EXERCISE: Write down, unchanged, the entries from the first line through the line holding "neighboring a Co". Include no other line.

THE RECORDS:
Estimated by a model fitted to DFT

{"formula": "anatase (O2Ti)", "case": "Mn interstitial neighboring a Co interstitial (Mn(i)–Co(i))", "xc": "ML-estimated HSE06", "remark": "shallow levels aren't counted", "(6+/5+) thermodynamic transition level below the conduction band edge [eV]": 2.16}
{"formula": "gallium nitride GaN", "case": "native Ga interstitial neighboring an O substitutional on N (Ga(i)–O(N))", "xc": "ML-predicted HSE06", "pair binding energy ((O(N)–Ga(i))^× from O(N)^• + Ga(i)^• + 2 e⁻, energy released on pairing) [eV]": 0.82}
{"formula": "beta-N4Si3", "case": "Si vacancy neighboring a La substitutional on Si (VSi–LaSi)", "xc": "ML-predicted HSE06", "pair binding energy ((La(Si)–V(Si))′′′′′ from La(Si)′ + V(Si)′′′′, energy released on pairing) [eV]": -0.58}
{"formula": "ordered Hf0.5Zr0.5O2", "sg": "Pc, monoclinic", "case": "Li interstitial neighboring a Be interstitial (Li(i)–Be(i)), an ordered alloy", "xc": "estimated HSE06", "pair binding energy (neutral pair from neutral constituents, energy released on pairing) [eV]": 0.38}
{"formula": "alpha-quartz SiO2", "sg": "P3221", "case": "Sb on Si's site next to interstitial N", "xc": "ML-estimated HSE06", "pair binding energy (neutral pair from neutral constituents, energy released on pairing) [eV]": 3.4}
{"formula": "monoclinic Ga2O3", "case": "Cl interstitial neighboring a La substitutional on Ga (Cl(i)–La(Ga))", "xc": "estimated HSE06", "remark": "shallow levels aren't counted", "(2+/1+) thermodynamic transition level above the valence band edge [eV]": 0.34}
{"formula": "alpha-Al2O3", "sg": "R-3c", "case": "Sc on Al's site next to Ta on Al's site", "xc": "ML-estimated HSE06", "remark": "shallow levels aren't counted", "(1+/0) thermodynamic transition level above the valence band edge [eV]": 5.64}
{"formula": "zinc selenide ZnSe", "case": "Zr substitutional on Zn neighboring an Al substitutional on Zn (ZrZn–AlZn)", "xc": "ML-predicted HSE06", "remark": "shallow levels aren't counted", "(2+/1+) thermodynamic transition level above the valence band edge [eV]": 1.53}
{"formula": "magnesium oxide MgO", "case": "Cd substitutional on Mg neighboring a C substitutional on O (CdMg–CO)", "xc": "ML-predicted HSE06", "remark": "shallow levels aren't counted", "(0/1−) thermodynamic transition level below the conduction band edge [eV]": 3.18}
{"formula": "monoclinic HfO2", "case": "N interstitial neighboring a Ba substitutional on Hf (N(i)–Ba(Hf))", "xc": "estimated HSE06", "remark": "shallow levels aren't counted", "(0/1−) thermodynamic transition level above the valence band edge [eV]": 2.4}
{"formula": "4H-CSi", "sg": "P63mc, hexagonal", "case": "Te substitutional on Si neighboring a Sc substitutional on Si (TeSi–ScSi)", "xc": "ML-predicted HSE06", "pair binding energy ((Sc(Si)–Te(Si))′ from Sc(Si)′ + Te(Si)^×, energy released on pairing) [eV]": 0.21}
{"formula": "2H-Se2W", "sg": "P63/mmc, hexagonal", "case": "P substitutional on Se neighboring an Al substitutional on W (PSe–AlW)", "xc": "estimated HSE06", "pair binding energy (p-type limit, E_F = E_v, energy released on pairing) [eV]": 0.52}
{"formula": "rutile GeO2", "sg": "P42/mnm, tetragonal", "case": "B substitutional on Ge neighboring an Al substitutional on Ge (BGe–AlGe)", "xc": "ML-HSE06", "pair binding energy (p-type limit, E_F = E_v, energy released on pairing) [eV]": 1.03}
{"formula": "Ge", "case": "single vacancy neighboring substitutional Bi (VGe–BiGe)", "xc": "ML-predicted HSE06", "remark": "shallow levels aren't counted", "(2−/3−) thermodynamic transition level above the valence band edge [eV]": 0.6}
{"formula": "gallium arsenide GaAs", "case": "As vacancy neighboring a P substitutional on Ga (VAs–PGa)", "xc": "ML-HSE06", "remark": "shallow levels aren't counted", "(2+/1+) thermodynamic transition level above the valence band edge [eV]": 0.15}
{"formula": "Si", "case": "substitutional La neighboring substitutional Ag (LaSi–AgSi)", "xc": "ML-HSE06", "pair binding energy ((Ag(Si)–La(Si))′ from Ag(Si)^× + La(Si)′, energy released on pairing) [eV]": 1.69}
{"formula": "indium gallium zinc oxide InGaZnO4", "sg": "P2/m, monoclinic", "case": "Re substitutional on Ga neighboring a Ge substitutional on In (ReGa–GeIn), an ordered alloy", "xc": "estimated HSE06", "pair binding energy ((Ge(In)–Re(Ga))^• from Ge(In)^• + Re(Ga)^×, energy released on pairing) [eV]": 0.01}
{"formula": "zinc blende SZn", "sg": "F-43m, cubic", "case": "N substitutional on S neighboring a Mg substitutional on Zn (NS–MgZn)", "xc": "ML-estimated HSE06", "pair binding energy (n-type limit, E_F = E_c, energy released on pairing) [eV]": 0.34}
{"formula": "copper oxide Cu2O", "sg": "Pn-3m, cubic", "case": "Sn substitutional on Cu neighboring a Sn substitutional on Cu (SnCu–SnCu)", "xc": "estimated HSE06", "pair binding energy ((Sn(Cu)–Sn(Cu))^•• from Sn(Cu)^• + Sn(Cu)^•, energy released on pairing) [eV]": -0.36}
{"formula": "hexagonal BN", "case": "Na substitutional on B neighboring B on the N site (NaB–BN)", "xc": "ML-estimated HSE06", "remark": "shallow levels aren't counted", "(0/1−) thermodynamic transition level above the valence band edge [eV]": 2.94}
{"formula": "HfSiO4", "sg": "I41/amd", "case": "Zn on Hf's site next to a vacancy of Hf", "xc": "estimated HSE06", "remark": "shallow levels aren't counted", "(2−/4−) thermodynamic transition level above the valence band edge [eV]": 2.35}
{"formula": "aluminum nitride AlN", "case": "Ta substitutional on Al neighboring a Hf substitutional on Al (TaAl–HfAl)", "xc": "estimated HSE06", "pair binding energy (E_F = E_v + E_g/2, energy released on pairing) [eV]": -1}
{"formula": "gallium phosphide GaP", "case": "Br(i) migration, q = -1", "xc": "surrogate r²SCAN", "migration barrier [eV]": 0.92}
{"formula": "monoclinic O2Zr", "sg": "P21/c, monoclinic", "case": "F interstitial neighboring an O vacancy (F(i)–V(O))", "xc": "ML-estimated HSE06", "pair binding energy ((V(O)–F(i))^× from V(O)^• + F(i)′, energy released on pairing) [eV]": 1.1}
{"formula": "tantalum carbide TaC", "sg": "Fm-3m, cubic", "case": "diffusion of the Re(C)-V(C) complex, rock-salt", "xc": "estimated r²SCAN", "migration barrier [eV]": 4.19}
{"formula": "zircon-type O4SiZr", "case": "Hf substitutional on Zr neighboring a Be substitutional on Si (HfZr–BeSi)", "xc": "ML-HSE06", "remark": "shallow levels aren't counted", "(2+/1+) thermodynamic transition level above the valence band edge [eV]": 0.05}
{"formula": "tetragonal SrTiO3", "sg": "I4/mcm", "case": "C on O's site next to Mg on Ti's site", "xc": "surrogate HSE06", "pair binding energy ((C(O)–Mg(Ti))^•••• from C(O)^•••••• + Mg(Ti)′′, energy released on pairing) [eV]": 1.15}
{"formula": "cubic CaF2", "case": "Cu interstitial neighboring a Zr substitutional on Ca (Cu(i)–Zr(Ca))", "xc": "ML-estimated HSE06", "remark": "shallow levels aren't counted", "(0/1−) thermodynamic transition level above the valence band edge [eV]": 8.45}
{"formula": "ZnO", "sg": "P63mc", "case": "Fe migration by the interstitial mechanism, wurtzite, charge +1", "xc": "surrogate HSE06", "migration barrier [eV]": 0.48}
{"formula": "C", "sg": "Fd-3m, cubic", "case": "diffusion of the As(C)-V(C) complex, diamond-cubic, q = +1", "xc": "ML-predicted r²SCAN", "migration barrier [eV]": 9.35}
{"formula": "cubic In2O3", "case": "H interstitial neighboring a Mo substitutional on In (H(i)–Mo(In))", "xc": "ML-estimated HSE06", "remark": "shallow levels aren't counted", "(4+/3+) thermodynamic transition level above the valence band edge [eV]": 1.32}
{"formula": "sinoite (N2OSi2)", "case": "O on the N site neighboring a F substitutional on N (ON–FN)", "xc": "ML-HSE06", "remark": "shallow levels aren't counted", "(3+/1+) thermodynamic transition level below the conduction band edge [eV]": 4.65}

WRITTEN RESPONSE:
Estimated by a model fitted to DFT

{"formula": "anatase (O2Ti)", "case": "Mn interstitial neighboring a Co interstitial (Mn(i)–Co(i))", "xc": "ML-estimated HSE06", "remark": "shallow levels aren't counted", "(6+/5+) thermodynamic transition level below the conduction band edge [eV]": 2.16}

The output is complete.